What to do:
The reply should hold only the lines below from the one with "## wakefieldite (yttrium" to the end, each copied exactly.

┏━━

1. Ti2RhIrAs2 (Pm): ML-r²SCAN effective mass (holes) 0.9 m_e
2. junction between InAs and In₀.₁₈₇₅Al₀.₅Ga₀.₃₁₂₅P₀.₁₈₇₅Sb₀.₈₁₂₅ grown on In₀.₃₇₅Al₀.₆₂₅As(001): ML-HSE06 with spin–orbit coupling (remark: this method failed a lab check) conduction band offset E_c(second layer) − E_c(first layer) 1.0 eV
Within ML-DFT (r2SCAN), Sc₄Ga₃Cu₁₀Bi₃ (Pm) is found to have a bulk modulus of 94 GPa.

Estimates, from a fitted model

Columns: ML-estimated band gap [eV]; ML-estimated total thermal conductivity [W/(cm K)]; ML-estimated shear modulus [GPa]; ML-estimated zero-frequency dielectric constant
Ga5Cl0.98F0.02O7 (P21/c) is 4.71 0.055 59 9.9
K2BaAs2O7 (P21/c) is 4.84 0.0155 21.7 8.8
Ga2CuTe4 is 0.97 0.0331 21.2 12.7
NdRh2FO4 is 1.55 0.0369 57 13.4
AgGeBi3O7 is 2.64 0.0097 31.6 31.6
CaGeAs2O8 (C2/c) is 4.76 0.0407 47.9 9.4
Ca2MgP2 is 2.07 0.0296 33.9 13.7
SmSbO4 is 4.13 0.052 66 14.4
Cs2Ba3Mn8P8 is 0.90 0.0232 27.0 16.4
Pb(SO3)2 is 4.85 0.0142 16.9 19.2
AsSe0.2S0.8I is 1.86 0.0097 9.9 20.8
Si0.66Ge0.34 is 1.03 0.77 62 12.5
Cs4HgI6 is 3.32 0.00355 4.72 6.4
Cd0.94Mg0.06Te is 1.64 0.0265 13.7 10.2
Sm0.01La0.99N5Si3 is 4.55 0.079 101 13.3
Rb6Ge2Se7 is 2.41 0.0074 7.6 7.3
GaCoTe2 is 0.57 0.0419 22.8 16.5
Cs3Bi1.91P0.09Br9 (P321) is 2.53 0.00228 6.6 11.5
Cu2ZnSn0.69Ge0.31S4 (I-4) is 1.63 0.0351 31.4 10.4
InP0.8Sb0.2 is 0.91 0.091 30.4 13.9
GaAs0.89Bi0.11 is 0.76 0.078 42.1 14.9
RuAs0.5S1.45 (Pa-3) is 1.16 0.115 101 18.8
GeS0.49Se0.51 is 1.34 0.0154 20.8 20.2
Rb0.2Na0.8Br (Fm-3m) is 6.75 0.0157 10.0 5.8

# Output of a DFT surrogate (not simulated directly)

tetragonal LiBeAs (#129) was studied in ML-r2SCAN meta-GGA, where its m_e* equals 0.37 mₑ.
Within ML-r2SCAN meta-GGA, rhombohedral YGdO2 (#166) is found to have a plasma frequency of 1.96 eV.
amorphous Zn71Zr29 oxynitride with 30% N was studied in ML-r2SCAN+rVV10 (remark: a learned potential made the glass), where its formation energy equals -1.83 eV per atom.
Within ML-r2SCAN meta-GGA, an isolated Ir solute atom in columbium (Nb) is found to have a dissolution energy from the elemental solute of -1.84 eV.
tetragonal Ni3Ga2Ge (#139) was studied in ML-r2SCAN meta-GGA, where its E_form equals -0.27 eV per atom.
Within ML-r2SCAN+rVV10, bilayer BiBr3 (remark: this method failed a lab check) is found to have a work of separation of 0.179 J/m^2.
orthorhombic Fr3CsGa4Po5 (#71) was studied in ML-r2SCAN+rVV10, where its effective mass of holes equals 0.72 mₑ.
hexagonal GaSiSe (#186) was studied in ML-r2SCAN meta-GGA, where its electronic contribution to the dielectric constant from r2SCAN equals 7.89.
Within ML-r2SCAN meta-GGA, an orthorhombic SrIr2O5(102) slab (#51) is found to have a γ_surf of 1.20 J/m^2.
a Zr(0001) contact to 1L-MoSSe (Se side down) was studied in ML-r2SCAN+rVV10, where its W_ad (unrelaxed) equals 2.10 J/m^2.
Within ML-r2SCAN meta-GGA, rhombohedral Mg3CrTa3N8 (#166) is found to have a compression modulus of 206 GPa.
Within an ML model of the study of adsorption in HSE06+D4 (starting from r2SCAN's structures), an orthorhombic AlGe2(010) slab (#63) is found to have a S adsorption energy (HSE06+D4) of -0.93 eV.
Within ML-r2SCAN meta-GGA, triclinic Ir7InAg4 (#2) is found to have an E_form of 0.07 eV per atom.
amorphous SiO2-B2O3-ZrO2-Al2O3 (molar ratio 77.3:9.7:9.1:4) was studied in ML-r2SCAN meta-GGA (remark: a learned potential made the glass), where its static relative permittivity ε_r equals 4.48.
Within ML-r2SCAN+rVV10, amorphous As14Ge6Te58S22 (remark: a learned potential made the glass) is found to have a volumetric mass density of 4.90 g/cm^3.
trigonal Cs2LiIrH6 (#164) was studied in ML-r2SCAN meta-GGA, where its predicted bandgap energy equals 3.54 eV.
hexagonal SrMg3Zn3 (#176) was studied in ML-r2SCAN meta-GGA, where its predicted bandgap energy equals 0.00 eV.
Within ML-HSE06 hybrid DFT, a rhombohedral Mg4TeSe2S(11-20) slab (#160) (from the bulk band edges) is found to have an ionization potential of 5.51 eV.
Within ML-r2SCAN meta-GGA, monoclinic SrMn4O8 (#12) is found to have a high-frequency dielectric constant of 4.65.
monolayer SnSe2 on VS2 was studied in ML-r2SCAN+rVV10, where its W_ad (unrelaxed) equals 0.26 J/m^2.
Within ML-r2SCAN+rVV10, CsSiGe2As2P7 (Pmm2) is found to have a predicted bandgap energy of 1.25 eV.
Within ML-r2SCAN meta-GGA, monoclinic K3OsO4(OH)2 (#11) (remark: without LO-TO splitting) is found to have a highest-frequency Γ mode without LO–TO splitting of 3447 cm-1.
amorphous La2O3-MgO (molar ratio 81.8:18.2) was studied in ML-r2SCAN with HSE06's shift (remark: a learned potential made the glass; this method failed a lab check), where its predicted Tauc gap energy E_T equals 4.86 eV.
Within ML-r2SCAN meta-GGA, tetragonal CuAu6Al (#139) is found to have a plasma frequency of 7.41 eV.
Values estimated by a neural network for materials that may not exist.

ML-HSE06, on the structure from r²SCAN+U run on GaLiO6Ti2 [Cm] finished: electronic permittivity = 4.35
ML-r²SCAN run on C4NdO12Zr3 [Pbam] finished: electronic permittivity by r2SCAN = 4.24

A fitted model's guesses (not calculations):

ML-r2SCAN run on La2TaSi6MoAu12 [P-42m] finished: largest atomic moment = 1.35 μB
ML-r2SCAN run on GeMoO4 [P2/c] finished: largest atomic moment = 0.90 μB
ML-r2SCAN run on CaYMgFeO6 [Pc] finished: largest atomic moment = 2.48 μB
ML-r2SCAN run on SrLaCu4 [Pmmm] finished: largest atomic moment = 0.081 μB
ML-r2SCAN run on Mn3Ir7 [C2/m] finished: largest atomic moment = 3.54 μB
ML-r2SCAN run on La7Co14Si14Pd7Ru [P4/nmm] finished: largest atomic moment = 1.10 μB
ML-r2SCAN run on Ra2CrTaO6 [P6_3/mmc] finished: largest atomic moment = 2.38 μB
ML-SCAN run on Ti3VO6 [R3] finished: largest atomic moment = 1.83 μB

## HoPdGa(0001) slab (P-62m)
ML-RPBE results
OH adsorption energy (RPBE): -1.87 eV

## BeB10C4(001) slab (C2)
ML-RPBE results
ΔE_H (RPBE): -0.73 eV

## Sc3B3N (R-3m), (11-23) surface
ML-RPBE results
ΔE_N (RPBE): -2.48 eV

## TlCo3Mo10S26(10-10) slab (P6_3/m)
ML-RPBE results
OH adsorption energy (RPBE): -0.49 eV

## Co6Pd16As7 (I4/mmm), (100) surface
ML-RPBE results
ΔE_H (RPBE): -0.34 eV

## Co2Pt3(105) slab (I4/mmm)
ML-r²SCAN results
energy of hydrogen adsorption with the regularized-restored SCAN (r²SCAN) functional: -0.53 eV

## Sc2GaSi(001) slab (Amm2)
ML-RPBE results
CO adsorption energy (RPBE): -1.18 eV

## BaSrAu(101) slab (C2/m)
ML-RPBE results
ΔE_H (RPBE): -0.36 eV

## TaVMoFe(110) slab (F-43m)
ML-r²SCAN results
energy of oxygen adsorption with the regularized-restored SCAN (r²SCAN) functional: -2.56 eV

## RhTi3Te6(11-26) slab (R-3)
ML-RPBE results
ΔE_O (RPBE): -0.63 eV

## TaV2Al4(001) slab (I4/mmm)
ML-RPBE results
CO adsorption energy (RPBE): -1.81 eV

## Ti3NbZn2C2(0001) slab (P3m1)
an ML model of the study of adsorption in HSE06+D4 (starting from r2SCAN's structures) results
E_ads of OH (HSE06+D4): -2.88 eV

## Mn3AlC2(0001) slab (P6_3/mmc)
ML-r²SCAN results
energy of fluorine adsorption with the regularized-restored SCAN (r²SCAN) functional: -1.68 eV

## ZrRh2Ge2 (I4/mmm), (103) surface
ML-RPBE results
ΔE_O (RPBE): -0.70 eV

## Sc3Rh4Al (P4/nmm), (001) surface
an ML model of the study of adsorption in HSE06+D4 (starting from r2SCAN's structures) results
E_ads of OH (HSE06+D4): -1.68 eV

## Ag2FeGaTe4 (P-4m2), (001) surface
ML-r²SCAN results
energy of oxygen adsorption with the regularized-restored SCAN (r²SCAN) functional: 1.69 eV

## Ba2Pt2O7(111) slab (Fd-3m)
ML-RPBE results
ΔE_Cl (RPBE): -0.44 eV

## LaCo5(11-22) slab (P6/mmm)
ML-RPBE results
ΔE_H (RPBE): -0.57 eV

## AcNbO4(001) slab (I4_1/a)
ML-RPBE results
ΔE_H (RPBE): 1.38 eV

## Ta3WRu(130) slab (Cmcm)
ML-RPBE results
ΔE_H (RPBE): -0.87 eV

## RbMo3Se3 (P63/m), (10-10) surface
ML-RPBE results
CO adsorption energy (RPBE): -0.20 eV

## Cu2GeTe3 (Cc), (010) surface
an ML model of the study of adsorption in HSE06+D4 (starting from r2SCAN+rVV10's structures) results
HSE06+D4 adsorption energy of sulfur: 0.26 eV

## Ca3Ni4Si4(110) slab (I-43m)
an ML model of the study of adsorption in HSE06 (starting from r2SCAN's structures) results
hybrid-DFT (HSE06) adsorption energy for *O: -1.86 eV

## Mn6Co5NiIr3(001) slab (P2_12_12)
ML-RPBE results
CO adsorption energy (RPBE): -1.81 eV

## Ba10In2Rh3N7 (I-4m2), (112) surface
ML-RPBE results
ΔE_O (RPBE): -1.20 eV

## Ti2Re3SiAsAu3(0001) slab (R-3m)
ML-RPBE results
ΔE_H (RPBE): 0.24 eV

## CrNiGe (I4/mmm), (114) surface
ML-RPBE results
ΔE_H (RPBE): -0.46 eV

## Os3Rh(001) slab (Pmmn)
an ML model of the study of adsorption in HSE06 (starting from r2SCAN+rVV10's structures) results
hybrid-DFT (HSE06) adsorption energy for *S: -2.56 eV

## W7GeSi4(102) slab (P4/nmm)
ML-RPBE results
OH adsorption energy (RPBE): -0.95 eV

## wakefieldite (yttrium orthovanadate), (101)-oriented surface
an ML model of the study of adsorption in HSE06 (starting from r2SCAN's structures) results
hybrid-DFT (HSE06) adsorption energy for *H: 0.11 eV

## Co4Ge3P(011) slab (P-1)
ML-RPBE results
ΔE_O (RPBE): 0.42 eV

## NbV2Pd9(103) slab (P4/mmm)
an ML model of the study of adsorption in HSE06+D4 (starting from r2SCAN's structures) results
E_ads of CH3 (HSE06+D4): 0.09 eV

┗━━

Task output:
## wakefieldite (yttrium orthovanadate), (101)-oriented surface
an ML model of the study of adsorption in HSE06 (starting from r2SCAN's structures) results
hybrid-DFT (HSE06) adsorption energy for *H: 0.11 eV

## Co4Ge3P(011) slab (P-1)
ML-RPBE results
ΔE_O (RPBE): 0.42 eV

## NbV2Pd9(103) slab (P4/mmm)
an ML model of the study of adsorption in HSE06+D4 (starting from r2SCAN's structures) results
E_ads of CH3 (HSE06+D4): 0.09 eV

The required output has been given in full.